| WHAT TO WORK ON |
Copy the lines below verbatim, but only from the line containing "AlF3 in R-3c" through the end of the data.

| DATA SUPPLIED |
• • • • • • •

| formula | space group | system | functional | heat capacity at constant volume (C_v) [MJ/(m³ K)] |
|---|---|---|---|---|
| Sb2Ti4S11 | No. 15 | 300 K | ML-r2SCAN | 1.70 |
| MnGeTiSe4 | No. 8 | 300 K | ML-r2SCAN | 1.78 |
| Ti2CuO5 | No. 63 | 300 K | ML-r2SCAN+U | 2.70 |
| CaV(TeO3)2 | R-3 | at 300 K | ML-r2SCAN+U | 2.18 |
| CaCdS2 | No. 129 | 300 K | ML-r2SCAN+rVV10 | 1.77 |
| BiAsO3 | P2/c | at 300 K | ML-r2SCAN+U | 2.07 |
| Mn2PtS6 | C2/m | at 300 K | ML-r2SCAN+rVV10 | 1.91 |
| phosphorus pentoxide | No. 92 | 300 K | ML-r2SCAN | 2.09 |
| TbAgSe2 | P21/c | at 300 K | ML-r2SCAN | 1.70 |
| Sr4ON2 | P-1 | at 300 K | ML-r2SCAN | 1.78 |
| RbGaTe2 | I4/mcm | at 300 K | ML-r2SCAN+rVV10 | 1.18 |
| Ga2MgTe4 | No. 82 | 300 K | ML-r2SCAN+rVV10 | 1.24 |
| AlInBeTe4 | No. 82 | 300 K | ML-r2SCAN | 1.24 |
| V6Sc4Li6SrO20 | No. 2 | 300 K | ML-r2SCAN+U | 3.06 |
| ZrAlMnO5 | No. 2 | 300 K | ML-r2SCAN+U | 2.79 |
| InScNaKO4 | No. 11 | 300 K | ML-r2SCAN | 2.61 |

Predictions of a model fitted to DFT for possibly hypothetical materials (not simulated directly).

Calculations on B2 C1 Ni1 Rh1 Y1 (No. 119) with ML-r2SCAN yield a C66 of 158.0 GPa.

Calculations on Li2 N3 Zr1 (No. 139) with ML-r2SCAN yield a C66 of 107.7 GPa.

With ML-r2SCAN, we obtain for F6 Ni1 Y1 (No. 2) a C66 of 28.6 GPa.

With ML-r2SCAN, we obtain for Ag5 Sr2 Te6 Y1 (No. 12) a C66 of 19.1 GPa.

# Machine-learning estimates for real and hypothetical materials (not simulated directly)

[ML-r2SCAN] CaGdTiTaO7 in Imma, No. 74: bulk elastic modulus = 185 GPa
[ML-r2SCAN+rVV10] Ca2Ni3 in P-3m1, No. 164: bulk elastic modulus = 48.1 GPa
[ML-r2SCAN+rVV10] CdGa2GeAs4 in I-42m, No. 121: bulk elastic modulus = 69 GPa
[ML-r2SCAN+rVV10] RbAg4Br7 in Immm, No. 71: bulk elastic modulus = 29.1 GPa
[ML-r2SCAN] ZnIn3S4 in R-3m: bulk elastic modulus = 34.5 GPa
[ML-r2SCAN+U] Fe3OsCa2(PO4)6 in R3, No. 146: bulk elastic modulus = 105 GPa
[ML-r2SCAN+rVV10] RbTbCdTe3 in Cmcm, No. 63: bulk elastic modulus = 22.3 GPa
[ML-r2SCAN+U] Li5Fe3Bi2O10 in R-3m: bulk elastic modulus = 95 GPa
[ML-r2SCAN] Ca7PbTi16O40 in Fmm2: bulk elastic modulus = 126 GPa
[ML-r2SCAN] Ti4AlB5 in Amm2, No. 38: bulk elastic modulus = 203 GPa
[ML-r2SCAN] FrKSnO3 in C2/c: bulk elastic modulus = 45.5 GPa
[ML-r2SCAN+rVV10] AlGe in Pbca, No. 61: bulk elastic modulus = 74 GPa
Machine-learning estimates

Li2YInO4 in Fm-3m, No. 225 | ML-r2SCAN | refractive index 1.93
NdTmO2Te in I4mm | ML-r2SCAN and HSE06 | refractive index 2.46
ScBiS3 in P2_1/m, No. 11 | ML-HSE06 | refractive index 2.75
Li4Lu4Te7Se in C2/c, No. 15 | ML-r2SCANh, of the electrons alone, at long wavelengths | refractive index 2.66
Po3ZrTi2O9 in R3m, No. 160 | ML-r2SCAN | refractive index 2.79
ZrTi7O16 in P1 | ML-r2SCAN, of the electrons alone, at long wavelengths | refractive index 2.48
BiSe2 in C2/m, No. 12 | ML-r2SCAN and r2SCAN+rVV10 | refractive index 3.77
AlF3 in R-3c | ML-r2SCAN | refractive index 1.392
Cs2PbZnO4 in Pc, No. 7 | ML-HSE06 | refractive index 1.87
Bi2Ge2S5 in P-3m1, No. 164 | ML-r2SCAN, of the electrons alone, at long wavelengths | refractive index 4.10
Ca4Mn3O10 in Cmce, No. 64 | ML-HSE06 | refractive index 2.26
CaGa2S4 in Fddd | ML-r2SCANh, of the electrons alone, at long wavelengths | refractive index 2.23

• • • • • • •

| RESPONSE TO THIS EXERCISE |
AlF3 in R-3c | ML-r2SCAN | refractive index 1.392
Cs2PbZnO4 in Pc, No. 7 | ML-HSE06 | refractive index 1.87
Bi2Ge2S5 in P-3m1, No. 164 | ML-r2SCAN, of the electrons alone, at long wavelengths | refractive index 4.10
Ca4Mn3O10 in Cmce, No. 64 | ML-HSE06 | refractive index 2.26
CaGa2S4 in Fddd | ML-r2SCANh, of the electrons alone, at long wavelengths | refractive index 2.23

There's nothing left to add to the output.